=== Problem details ===
After locating the line that contains "substrate) = 1.67 eV" in the data below, set down exactly that line and each one after it through the line that contains "r2SCAN+rVV10 with HSE06 band edges run on triclinic", and nothing more.

=== Materials provided ===
DFT results

r2SCAN+rVV10 with HSE06 band edges run on orthorhombic Sb2S3(100) on top of orthorhombic BaB2Se6(001) finished: valence offset (film less substrate) = 0.25 eV, conduction offset (film less substrate) = -0.55 eV
r2SCAN+rVV10 with HSE06 band edges run on cubic ZnSe(110) on top of tetragonal AlInAs2(112) [zincblende (110)], coincidence cell 2 (remark: not checked against measurements) finished: valence offset (film less substrate) = -0.79 eV, conduction offset (film less substrate) = 0.15 eV
r2SCAN+rVV10 with HSE06 band edges run on β-BeO2H2(101) on top of rhombohedral FeBO3(0001) finished: valence offset (film less substrate) = 0.47 eV, conduction offset (film less substrate) = 4.34 eV
r2SCAN+rVV10 with HSE06 band edges run on cubic LaAlO3(110) on top of cubic SrO(100) finished: valence offset (film less substrate) = -0.74 eV, conduction offset (film less substrate) = -0.65 eV
r2SCAN+rVV10 with HSE06 band edges run on trigonal BiPO4(0001) on top of trigonal Ge2As2Te5(0001) finished: valence offset (film less substrate) = -2.79 eV
r2SCAN+rVV10 run on I-42d MgSiAs2(101) on I-42d ZnGeAs2(101), fit 3 (remark: not checked against measurements) finished: valence offset (film less substrate) = -0.59 eV, conduction offset (film less substrate) = 0.26 eV
r2SCAN+rVV10 run on tetragonal CuGaTe2(110) on top of zinc-blende ZnTe(110) finished: valence offset (film less substrate) = 0.56 eV
r2SCAN+rVV10 run on cubic CdS(100) on top of tetragonal ZnSnAs2(100), coincidence cell 2 (remark: not checked against measurements) finished: valence offset (film less substrate) = -1.01 eV, conduction offset (film less substrate) = 0.22 eV
r2SCAN+rVV10 with HSE06 band edges run on monoclinic La2Si2O7(001) on top of tetragonal GeO2(101) finished: valence offset (film less substrate) = -0.51 eV, conduction offset (film less substrate) = 2.69 eV
r2SCAN+rVV10 with dielectric-dependent hybrid r2SCAN band edges run on zinc-blende ZnTe(110) on top of tetragonal InGaAs2(100) [zincblende (110)] (remark: not checked against measurements) finished: valence offset (film less substrate) = -0.34 eV, conduction offset (film less substrate) = 1.37 eV
r2SCAN+rVV10 with HSE06 band edges run on R-3m NaHoS2(0001) on R-3m RbErO2(0001) (remark: 4f levels left out) finished: valence offset (film less substrate) = 0.58 eV, conduction offset (film less substrate) = -1.40 eV
r2SCAN+rVV10 with HSE06 band edges run on I-42d CuBSe2(101) on R3m BaTiO3(11-20) finished: valence offset (film less substrate) = 3.12 eV, conduction offset (film less substrate) = 1.80 eV
r2SCAN+rVV10 with HSE06 band edges run on zinc-blende ZnTe(110) on top of cubic CdS(110) finished: valence offset (film less substrate) = 1.29 eV
r2SCAN+rVV10 with HSE06 band edges run on monoclinic Sr2B2O5(001) on top of orthorhombic Sc2Se3(001) finished: valence offset (film less substrate) = -3.25 eV, conduction offset (film less substrate) = 1.67 eV
r2SCAN+rVV10 with HSE06 band edges run on tetragonal AgTcO4(001) on top of cubic Ho2O3(100) (remark: 4f levels left out) finished: valence offset (film less substrate) = -0.77 eV, conduction offset (film less substrate) = -3.79 eV
r2SCAN+rVV10 with HSE06 band edges run on triclinic Te3SeO8(001) on top of cubic Ge(110) finished: valence offset (film less substrate) = -3.22 eV, conduction offset (film less substrate) = 0.03 eV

With r2SCAN+rVV10, we obtain for one Zn atom on free-standing monolayer h-BN with a four-atom hole (one N and its three neighbours) whose 6 rim atoms each carry one H (at the transition state for passing through) an atom–sheet distance, measured from the sheet's mid-plane of 0.00 Å, an atoms-in-molecules (AIM) charge on Zn of 0.10 e, a local magnetic moment on the Zn atom from Hirshfeld partitioning of 0.00 μB, a M_tot of 0 μB, a minimum Zn–H separation of 2.15 Å and a minimum Zn–N separation of 2.52 Å.
With r2SCAN+rVV10, we obtain for Nb (single atom) / free-standing pristine 1L 1H-MoSe2 (as adsorbed) (remark: this method missed its lab check) an atom–sheet distance, measured from the sheet's mid-plane of 3.07 Å.
Calculations on Ir (single atom) / free-standing pristine 1L 1H-NbS2 (at the top of the penetration barrier) with rev-vdW-DF2 yield an atom–sheet distance, measured from the sheet's mid-plane of 0.07 Å, an atoms-in-molecules (AIM) charge on Ir of -0.06 e, a local magnetic moment on the Ir atom from Hirshfeld partitioning of 0.00 μB, a M_tot of 0 μB, a minimum Ir–S separation of 2.29 Å and a minimum Ir–Nb separation of 2.32 Å.
Calculations on one W atom on suspended single-layer 1H-MoS2 with two adjacent S2 double vacancies, each an empty column (in the ground-state configuration) with r2SCAN+rVV10 yield an atom–sheet distance, measured from the sheet's mid-plane of 0.05 Å, an atoms-in-molecules (AIM) charge on W of 0.75 e, a local magnetic moment on the W atom from Hirshfeld partitioning of 0.00 μB, a M_tot of 0 μB, a minimum W–S separation of 2.36 Å and a minimum W–Mo separation of 2.48 Å.
With r2SCAN+rVV10, we obtain for atomic neon (one atom) on free-standing perfect graphene (at the vdW adsorption minimum) a distance along the surface normal from the sheet mid-plane of 2.96 Å, a partial charge on Ne (Bader) of -0.01 e, a d_min(guest Ne–sheet C) of 3.23 Å, a maximum atomic displacement Δr_max within the membrane of 0.01 Å and a net spin magnetisation of 0.00 μB.
With r2SCAN+rVV10, we obtain for single vanadium adatom on a suspended pristine graphene membrane (as adsorbed) (remark: this method missed its lab check) an atom–sheet distance, measured from the sheet's mid-plane of 1.93 Å.
With r2SCAN+rVV10, we obtain for one Cs atom on free-standing graphene with a four-atom vacancy (one C plus its three nearest neighbours removed) whose 6 rim atoms each carry one H (at the top of the penetration barrier) an atom–sheet distance, measured from the sheet's mid-plane of 0.48 Å, an atoms-in-molecules (AIM) charge on Cs of 0.81 e, a local magnetic moment on the Cs atom from Hirshfeld partitioning of 0.03 μB, a M_tot of 1 μB, a minimum Cs–H separation of 2.45 Å and a minimum Cs–C separation of 2.83 Å.
With r2SCAN+rVV10, we obtain for lone platinum adatom on suspended monolayer graphene with a subnanometre pore of one missing C6 ring, its 6 rim atoms replaced by nitrogen (as adsorbed) (remark: this method missed its lab check) an atom–sheet distance, measured from the sheet's mid-plane of 0.00 Å.
Calculations on lone iridium adatom on suspended monolayer 1H-MoSe2 with a molybdenum monovacancy (at the top of the penetration barrier) with r2SCAN+rVV10 yield an atom–sheet distance, measured from the sheet's mid-plane of 2.08 Å, an atoms-in-molecules (AIM) charge on Ir of 0.04 e, a local magnetic moment on the Ir atom from Hirshfeld partitioning of 0.36 μB, a M_tot of 3 μB, a minimum Ir–Se separation of 2.28 Å and an energy required to deform the sheet of 0.79 eV.
Calculations on one K atom on free-standing pristine hexagonal bilayer SiO2 (at the transition state for passing through) with r2SCAN+rVV10 yield an atom–sheet distance, measured from the sheet's mid-plane of 1.61 Å, an atoms-in-molecules (AIM) charge on K of 0.82 e, a local magnetic moment on the K atom from Hirshfeld partitioning of 0.06 μB, a M_tot of 1 μB, a minimum K–O separation of 2.66 Å and a minimum K–Si separation of 3.09 Å.
With rev-vdW-DF2, we obtain for lone strontium adatom on suspended monolayer 1H-TaS2 with a tantalum monovacancy (at the top of the penetration barrier) (remark: the highest hop lies on one face, not in the crossing) an atom–sheet distance, measured from the sheet's mid-plane of 2.78 Å, an atoms-in-molecules (AIM) charge on Sr of 1.53 e, a local magnetic moment on the Sr atom from Hirshfeld partitioning of 0.02 μB, a M_tot of 0.51 μB, a minimum Sr–S separation of 2.77 Å and a minimum Sr–Ta separation of 3.70 Å.
With rev-vdW-DF2, we obtain for one Ca atom on free-standing monolayer 1H-TaS2 with one Ta vacancy (at its deepest site) an atom–sheet distance, measured from the sheet's mid-plane of 0.02 Å, an atoms-in-molecules (AIM) charge on Ca of 1.34 e, a local magnetic moment on the Ca atom from Hirshfeld partitioning of 0.00 μB, a M_tot of 0 μB, a minimum Ca–S separation of 2.69 Å and a minimum Ca–Ta separation of 3.35 Å.
With r2SCAN+rVV10, we obtain for one In atom on suspended single-layer 1H-WSe2 with two adjacent Se2 double vacancies, each an empty column (at the top of the penetration barrier) (remark: the highest hop lies on one face, not in the crossing) an atom–sheet distance, measured from the sheet's mid-plane of 3.86 Å, an atoms-in-molecules (AIM) charge on In of 0.70 e, a local magnetic moment on the In atom from Hirshfeld partitioning of 0.01 μB, a M_tot of 1 μB, a minimum In–Se separation of 2.86 Å and an energy required to deform the sheet of 0.27 eV.
Calculations on an Y adatom on substrate-free graphene with a 5/7-ring tilt grain boundary of misorientation 21.8° (at the top of the penetration barrier) with r2SCAN+rVV10 yield an atom–sheet distance, measured from the sheet's mid-plane of 0.24 Å, an atoms-in-molecules (AIM) charge on Y of 1.93 e, a local magnetic moment on the Y atom from Hirshfeld partitioning of 0.02 μB, a M_tot of 1 μB, a minimum Y–C separation of 2.16 Å and an energy required to deform the sheet of 12.47 eV.
With r2SCAN+rVV10, we obtain for lone copper adatom on suspended monolayer graphene with a subnanometre pore of one missing C6 ring, its 6 rim atoms replaced by oxygen (as adsorbed) (remark: this method missed its lab check) an atom–sheet distance, measured from the sheet's mid-plane of 2.06 Å.
Calculations on one Au atom on free-standing pristine monolayer GaS (where it lands) with r2SCAN+rVV10 (remark: this method missed its lab check) yield an atom–sheet distance, measured from the sheet's mid-plane of 4.49 Å.
With r2SCAN+rVV10, we obtain for single Co adatom on freestanding single-layer h-BN with an B-centred tetravacancy (central B and its three neighbours removed) (as adsorbed) (remark: this method missed its lab check) an atom–sheet distance, measured from the sheet's mid-plane of 0.00 Å.
With r2SCAN+rVV10, we obtain for Sc (single atom) / free-standing pristine 1L GaS (at the top of the penetration barrier) (remark: the highest hop lies on one face, not in the crossing) an atom–sheet distance, measured from the sheet's mid-plane of 4.03 Å, an atoms-in-molecules (AIM) charge on Sc of 1.01 e, a local magnetic moment on the Sc atom from Hirshfeld partitioning of 1.54 μB, a M_tot of 3 μB, a minimum Sc–S separation of 2.52 Å and a minimum Sc–Ga separation of 2.97 Å.
With r2SCAN+rVV10, we obtain for one Cs atom on free-standing monolayer 1H-MoS2 with one Mo vacancy (where it lands) (remark: this method missed its lab check) an atom–sheet distance, measured from the sheet's mid-plane of 4.30 Å.
With r2SCAN+rVV10, we obtain for one Al atom adsorbed on 2% biaxially tensile-strained free-standing pristine graphene (as adsorbed) (remark: this method missed its lab check) an atom–sheet distance, measured from the sheet's mid-plane of 2.09 Å.
With r2SCAN+rVV10, we obtain for one Pt atom on free-standing monolayer 1T-ZrS2 with two S vacancies, one in each face and as close as they can be (where it lands) (remark: this method missed its lab check) an atom–sheet distance, measured from the sheet's mid-plane of 1.50 Å.
Calculations on Mg (single atom) / free-standing pristine 1L GaS (as adsorbed) with r2SCAN+rVV10 (remark: this method missed its lab check) yield an atom–sheet distance, measured from the sheet's mid-plane of 5.59 Å.
Calculations on Zn on free-standing graphene with an N_4 divacancy (N substituting rim carbons) (as adsorbed) with r2SCAN+rVV10 (remark: this method missed its lab check) yield an atom–sheet distance, measured from the sheet's mid-plane of 0.01 Å.
Calculations on one Cr atom on free-standing pristine monolayer 1T-HfSe2 (at the transition state for passing through) with r2SCAN+rVV10 yield an atom–sheet distance, measured from the sheet's mid-plane of 0.20 Å, an atoms-in-molecules (AIM) charge on Cr of 0.73 e, a minimum Cr–Se separation of 2.42 Å, a minimum Cr–Hf separation of 2.59 Å and an energy required to deform the sheet of 2.84 eV.
Calculations on a single Li adatom on freestanding monolayer graphene with a divacancy edged by 4 alternating N and O dopants (as adsorbed) with r2SCAN+rVV10 (remark: this method missed its lab check) yield an atom–sheet distance, measured from the sheet's mid-plane of 0.01 Å.
Calculations on one He atom on free-standing graphene with a ten-atom hole (two fused rings) whose 8 rim atoms each carry one H (permeation TS) with r2SCAN+rVV10 yield a distance along the surface normal from the sheet mid-plane of 0.00 Å, a lateral separation from the defect centre of 0.00 Å, a partial charge on He (Bader) of -0.01 e, a d_min(guest He–sheet H) of 2.16 Å, a pore dilation (average lateral displacement of the closest sheet atoms away from the guest species) of 0.01 Å and a maximum atomic displacement Δr_max within the membrane of 0.03 Å.
With r2SCAN+rVV10, we obtain for a single Cs atom on unsupported monolayer hexagonal BN with a six-atom ring hole passivated by 6 H, one per rim atom (at the top of the penetration barrier) an atom–sheet distance, measured from the sheet's mid-plane of 0.12 Å, an atoms-in-molecules (AIM) charge on Cs of 0.75 e, a local magnetic moment on the Cs atom from Hirshfeld partitioning of 0.17 μB, a M_tot of 1 μB, a minimum Cs–H separation of 2.50 Å and a minimum Cs–B separation of 2.94 Å.
With r2SCAN+rVV10, we obtain for one Ir atom on free-standing graphene with a four-atom vacancy (one C plus its three nearest neighbours removed) whose 6 rim atoms each carry one H (at the top of the penetration barrier) an atom–sheet distance, measured from the sheet's mid-plane of 0.18 Å, an atoms-in-molecules (AIM) charge on Ir of 0.29 e, a minimum Ir–H separation of 1.63 Å, a minimum Ir–C separation of 1.99 Å and an energy required to deform the sheet of 4.53 eV.
Calculations on one Rh atom on free-standing monolayer 1H-MoS2 with two S vacancies, one in each face and as close as they can be, at 4% biaxial tension (at the transition state for passing through) with r2SCAN+rVV10 yield an atom–sheet distance, measured from the sheet's mid-plane of 0.00 Å, an atoms-in-molecules (AIM) charge on Rh of -0.62 e, a local magnetic moment on the Rh atom from Hirshfeld partitioning of 0.07 μB, a M_tot of 1 μB, a minimum Rh–Mo separation of 2.33 Å and an energy required to deform the sheet of 1.79 eV.
With r2SCAN+rVV10, we obtain for one Zr atom on free-standing monolayer 1H-MoS2 with two neighbouring empty S columns (where it lands) (remark: this method missed its lab check) an atom–sheet distance, measured from the sheet's mid-plane of 1.91 Å.
With r2SCAN+rVV10, we obtain for lone chromium adatom on suspended monolayer 1H-MoTe2 with a molybdenum monovacancy (as adsorbed) (remark: this method missed its lab check) an atom–sheet distance, measured from the sheet's mid-plane of 2.73 Å.
With rev-vdW-DF2, we obtain for lone iridium adatom on suspended monolayer 1H-TaS2 with a tantalum monovacancy (as adsorbed) (remark: the same calculation in r2SCAN+rVV10 missed its lab check) an atom–sheet distance, measured from the sheet's mid-plane of 1.41 Å.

=== Written answer ===
r2SCAN+rVV10 with HSE06 band edges run on monoclinic Sr2B2O5(001) on top of orthorhombic Sc2Se3(001) finished: valence offset (film less substrate) = -3.25 eV, conduction offset (film less substrate) = 1.67 eV
r2SCAN+rVV10 with HSE06 band edges run on tetragonal AgTcO4(001) on top of cubic Ho2O3(100) (remark: 4f levels left out) finished: valence offset (film less substrate) = -0.77 eV, conduction offset (film less substrate) = -3.79 eV
r2SCAN+rVV10 with HSE06 band edges run on triclinic Te3SeO8(001) on top of cubic Ge(110) finished: valence offset (film less substrate) = -3.22 eV, conduction offset (film less substrate) = 0.03 eV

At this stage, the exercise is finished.